▶ [Exercise goal] Repeat the data in full. No line may differ from the original.

▶ [Materials provided]

A fitted model's guesses for materials that may not exist.

According to ML-r2SCAN+U+rVV10, the (0 0 1) surface of Mg2As2O7 (magnesium diarsenate) in P21 has an ionization potential of 8.15 eV.
According to ML-r2SCAN, the ThAg2K2S4(1 3 -1) surface in C2/m has an ionization potential of 4.43 eV.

Neural-network predictions for real and hypothetical materials (not first-principles results)

Ba4Ta25O40 in #10 by ML-r2SCAN meta-GGA => net magnetic moment μ 0.001 Bohr magnetons per atom
Sr2CrWO7 in P3m1, at 300 K by ML-r2SCAN+U => lattice thermal conductivity 2.90 W/m·K
CsKBe2Cl6 in C2/c by ML-r2SCAN+rVV10 shifted to the HSE06 gap => predicted absorption onset energy minus bandgap 0.219 eV
Sr2CaC6O6P6 in R-3, at 300 K by ML-r2SCAN meta-GGA => lattice thermal conductivity including grain-boundary scattering (100 nm grains) 1.22 W/m·K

▶ [Answer space]
A fitted model's guesses for materials that may not exist.

According to ML-r2SCAN+U+rVV10, the (0 0 1) surface of Mg2As2O7 (magnesium diarsenate) in P21 has an ionization potential of 8.15 eV.
According to ML-r2SCAN, the ThAg2K2S4(1 3 -1) surface in C2/m has an ionization potential of 4.43 eV.

Neural-network predictions for real and hypothetical materials (not first-principles results)

Ba4Ta25O40 in #10 by ML-r2SCAN meta-GGA => net magnetic moment μ 0.001 Bohr magnetons per atom
Sr2CrWO7 in P3m1, at 300 K by ML-r2SCAN+U => lattice thermal conductivity 2.90 W/m·K
CsKBe2Cl6 in C2/c by ML-r2SCAN+rVV10 shifted to the HSE06 gap => predicted absorption onset energy minus bandgap 0.219 eV
Sr2CaC6O6P6 in R-3, at 300 K by ML-r2SCAN meta-GGA => lattice thermal conductivity including grain-boundary scattering (100 nm grains) 1.22 W/m·K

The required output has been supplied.